Assigned task: The required result is each line of the entries below containing the string "that".

Stored data entries
# Phonons of MgTi2H2N2 in DFT: MgTiH2N

Calculated with VASP (r²SCAN+rVV10) and phonopy.

## The displacements

| Run | Atom | Displacement (Å) | Energy above the undisplaced cell (meV) | Restoring force over displacement (eV/Å²) | Electronic steps |
| --- | --- | --- | --- | --- | --- |
| 1 | H 1 | 0.0122 −0.0035 0.0154 | 1.42 | 5.618 | 14 |
| 2 | H 14 | 0.0122 −0.0035 0.0154 | 1.17 | 6.157 | 14 |
| 3 | N 27 | 0.0122 −0.0035 0.0154 | 2.84 | 15.113 | 14 |
| 4 | N 40 | 0.0122 −0.0035 0.0154 | 3.33 | 17.003 | 14 |
| 5 | Mg 53 | 0.0122 −0.0035 0.0154 | 1.89 | 9.577 | 14 |
| 6 | Ti 66 | 0.0122 −0.0035 0.0154 | 3.90 | 16.817 | 14 |
| 7 | Ti 79 | 0.0122 −0.0035 0.0154 | 3.79 | 19.232 | 14 |
| 8 | H 1 | −0.0122 0.0035 −0.0154 | 1.00 | 5.833 | 14 |
| 9 | H 14 | −0.0122 0.0035 −0.0154 | 1.43 | 6.173 | 14 |
| 10 | N 27 | −0.0122 0.0035 −0.0154 | 3.29 | 14.918 | 14 |
| 11 | N 40 | −0.0122 0.0035 −0.0154 | 3.62 | 17.113 | 15 |
| 12 | Mg 53 | −0.0122 0.0035 −0.0154 | 2.00 | 9.278 | 14 |
| 13 | Ti 66 | −0.0122 0.0035 −0.0154 | 2.88 | 16.387 | 14 |
| 14 | Ti 79 | −0.0122 0.0035 −0.0154 | 4.06 | 19.360 | 14 |

## The run that the report quotes

```
DAV:   8    -0.876337632378E+03   -0.27774E-03   -0.55454E-03 16776   0.411E-01    0.111E-01
DAV:   9    -0.876337700288E+03   -0.67910E-04   -0.20682E-03 16896   0.252E-01    0.652E-02
DAV:  10    -0.876337745732E+03   -0.45445E-04   -0.74620E-04 16872   0.143E-01    0.341E-02
DAV:  11    -0.876337754534E+03   -0.88021E-05   -0.24747E-04 16688   0.801E-02    0.168E-02
DAV:  12    -0.876337760181E+03   -0.56466E-05   -0.88470E-05 12856   0.445E-02    0.135E-02
DAV:  13    -0.876337763686E+03   -0.35051E-05   -0.30685E-05  8896   0.290E-02    0.584E-03
DAV:  14    -0.876337766244E+03   -0.25583E-05   -0.13970E-05  8848   0.191E-02
   1 F= -.87633777E+03 E0= -.87631610E+03  d E =-.433329E-01
```

```
  FREE ENERGIE OF THE ION-ELECTRON SYSTEM (eV)
  ---------------------------------------------------
  free  energy   TOTEN  =      -876.33776624 eV

  energy  without entropy=     -876.29443337  energy(sigma->0) =     -876.31609981
 POSITION                                       TOTAL-FORCE (eV/Angst)
 -----------------------------------------------------------------------------------
      6.04085     -1.74384     -9.93516        -0.005575      0.003207     -0.027379
      9.06127     -3.48768     -2.33041        -0.000042     -0.000055     -0.015155
      6.04085     -3.48768     -2.33041         0.000188     -0.000244     -0.015030
      3.02042     -3.48768     -2.33041         0.000476     -0.000168     -0.014354
      6.04085      1.74384     -2.33041        -0.029746      0.015451     -0.041456
      4.53063     -4.35961     -9.93516        -0.016372     -0.004517     -0.022226
      7.55106     -6.10345     -2.33041         0.001502      0.000798     -0.014606
      9.06127     -1.74384     -9.93516        -0.002269     -0.001256     -0.014409
      7.55106     -0.87192     -2.33041         0.000079     -0.000663     -0.014794
      4.53063     -0.87192     -2.33041         0.000337      0.001953     -0.014537
      1.51021     -0.87192     -2.33041         0.000479      0.000396     -0.014430
      9.06127      1.74384     -2.33041         0.000378      0.000367     -0.015084
      4.53064      0.87192     -9.93516         0.000228     -0.001659     -0.014775
      6.04085     -3.48768     -8.80355        -0.014457      0.004221     -0.044494
      3.02042     -3.48768     -8.80355         0.001915      0.000103      0.007949
      6.04085     -5.23153     -1.19880        -0.000566     -0.000431      0.008134
      7.55106     -0.87192     -8.80355        -0.000461     -0.004531      0.007594
      6.04085     -0.00000     -1.19880        -0.004223      0.000819      0.007302
      3.02042     -0.00000     -1.19880         0.002851      0.002841      0.008191
      6.04085     -1.74384      6.40594         0.000164     -0.000034      0.007814
      9.06127     -3.48768     -8.80355        -0.003532      0.003400      0.007054
      7.55106     -2.61576     -1.19880        -0.000001     -0.000112      0.007879
      4.53064     -2.61576     -1.19880         0.000071      0.000344      0.008405
      6.04085      1.74384     -8.80355        -0.000312     -0.000439      0.008247
      9.06127     -0.00000     -1.19880        -0.000553      0.001020      0.008004
      4.53064     -0.87192     -8.80355         0.000463     -0.001857      0.008060
      4.53064      2.61576     -6.61650         0.000026      0.000291      0.012782
      7.55106      0.87192      0.98824        -0.005206      0.001253      0.011871
      6.04085     -5.23153     -6.61650         0.001608     -0.002172      0.019392
      3.02042     -5.23153     -6.61650         0.001698      0.003310      0.013257
      6.04085     -0.00000     -6.61650         0.002533     -0.001784      0.014752
      3.02043     -0.00000     -6.61650        -0.002790     -0.004125      0.012607
      6.04085     -1.74384      0.98824        -0.000049      0.000270      0.015732
      3.02042     -1.74384      0.98824         0.003438     -0.001070      0.014801
      7.55106     -2.61576     -6.61650        -0.002324      0.003254      0.016309
      4.53064     -2.61576     -6.61650        -0.003562     -0.000704      0.021295
      7.55106     -4.35961      0.98824        -0.000814      0.000255      0.016327
      9.06127     -0.00000     -6.61650         0.000755     -0.000061      0.015883
     10.57148     -2.61576     -6.61650        -0.003197      0.003598      0.013189
      4.53064     -2.61576    -11.85523        -0.052341      0.026296     -0.044472
      7.55106     -4.35961     -4.25049        -0.003174     -0.001521      0.012937
      4.53063     -4.35961     -4.25049         0.000616      0.000524      0.012320
      6.04085      0.00000    -11.85523        -0.000972      0.002233      0.010234
      4.53064      0.87192     -4.25049        -0.012987     -0.012413     -0.016272
      7.55106     -0.87192      3.35425        -0.004432     -0.001268      0.010317
      4.53063     -0.87192      3.35425         0.002412     -0.001380      0.010886
      7.55106     -2.61576    -11.85523        -0.005249      0.008379     -0.007580
      6.04085     -1.74384     -4.25049         0.002803     -0.001551      0.010555
      3.02042     -1.74384     -4.25049        -0.000901     -0.001415      0.011432
      6.04085     -3.48768      3.35425         0.001153     -0.000083      0.010725
      7.55106      0.87192     -4.25049        -0.002068      0.000657      0.012218
      9.06127     -1.74384     -4.25049         0.000442      0.003968      0.011901
      6.04084     -1.74384     -7.84630        -0.001845     -0.008927      0.002907
      3.02042     -1.74384     -7.84630         0.000516      0.000556      0.006352
      6.04084     -3.48768     -0.24156         0.000293     -0.000040      0.004993
      7.55106      0.87192     -7.84630        -0.000269      0.000901      0.006273
      7.55106     -4.35960     -7.84630        -0.006255      0.003853     -0.000209
      4.53063     -4.35960     -7.84630         0.006299      0.006152      0.003367
      7.55105     -6.10345     -0.24156         0.000003     -0.000577      0.006558
      9.06127     -1.74384     -7.84630         0.001440     -0.000449      0.007634
      7.55106     -0.87192     -0.24156         0.001324     -0.000333      0.007353
      4.53063     -0.87192     -0.24156         0.000034     -0.001072      0.006471
      1.51021     -0.87192     -0.24156        -0.000602     -0.000083      0.006757
      9.06127      1.74384     -0.24156         0.000553      0.000091      0.007674
      4.53063      0.87192     -7.84630        -0.000358     -0.000238      0.006638
      6.04085     -1.74384    -13.02449         0.012767      0.019225     -0.062822
      9.06127     -3.48768     -5.41974         0.011275     -0.006799     -0.034794
      6.04085     -3.48768     -5.41974        -0.000183      0.000508     -0.041357
      3.02042     -3.48768     -5.41974         0.003641      0.001277     -0.038206
      6.04085      1.74384     -5.41974         0.003270      0.001867     -0.049245
      3.02043      1.74384     -5.41974        -0.016054     -0.021441     -0.066804
      6.04085     -0.00000      2.18500        -0.001125      0.000974     -0.041074
      4.53064     -6.10345     -5.41974        -0.008008     -0.002193     -0.036357
      7.55106     -0.87192     -5.41974        -0.001670     -0.001508     -0.037612
      4.53064     -0.87192     -5.41974        -0.001199      0.008247     -0.035617
      7.55106     -2.61576      2.18500         0.001233     -0.000917     -0.036462
      4.53064     -2.61576      2.18500        -0.001690      0.002291     -0.036046
     10.57148     -0.87192     -5.41974        -0.000406     -0.002033     -0.038527
      6.02860     -3.48415    -10.67301         0.224089     -0.066069      0.317017
      9.06127     -5.23153     -3.05285        -0.027802     -0.008731      0.009789
      6.04085     -5.23153     -3.05285         0.004359      0.002298      0.010298
      7.55106     -0.87192    -10.65759        -0.007096     -0.002715      0.000737
      6.04085     -0.00000     -3.05285        -0.003534      0.019798      0.009326
      3.02042     -0.00000     -3.05285        -0.009335     -0.004418      0.001861
      6.04085     -1.74384      4.55190         0.000692     -0.000163      0.014288
      7.55106      2.61576     -3.05285        -0.024568     -0.006684      0.007282
      7.55106     -2.61576     -3.05285        -0.004162      0.002240      0.012674
      4.53064     -2.61576     -3.05285        -0.000398     -0.004254      0.011457
      1.51021     -2.61576     -3.05285        -0.000383      0.003228      0.012852
      9.06127     -0.00000     -3.05285         0.000910     -0.001046      0.007784
      4.53064     -0.87192    -10.65759        -0.004194      0.023491      0.011489
 -----------------------------------------------------------------------------------
    total drift:                               -0.000623     -0.000492      0.011840
```

## Frequencies at the wave vectors that the supercell holds, in THz

(0.308, −0.231, −0.462): 5.45 5.92 6.61 7.51 7.98 8.76 9.44 10.39 11.33 14.69 15.39 17.13 17.50 17.91 18.55 29.55 31.07 37.36 39.69 40.10 43.16

(−0.154, −0.385, 0.231): 6.77 7.51 8.24 8.70 8.94 9.52 10.56 11.13 12.72 15.27 15.94 16.92 17.33 17.77 18.84 28.24 30.44 38.35 39.89 39.89 43.00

Exercise output:
## The run that the report quotes
## Frequencies at the wave vectors that the supercell holds, in THz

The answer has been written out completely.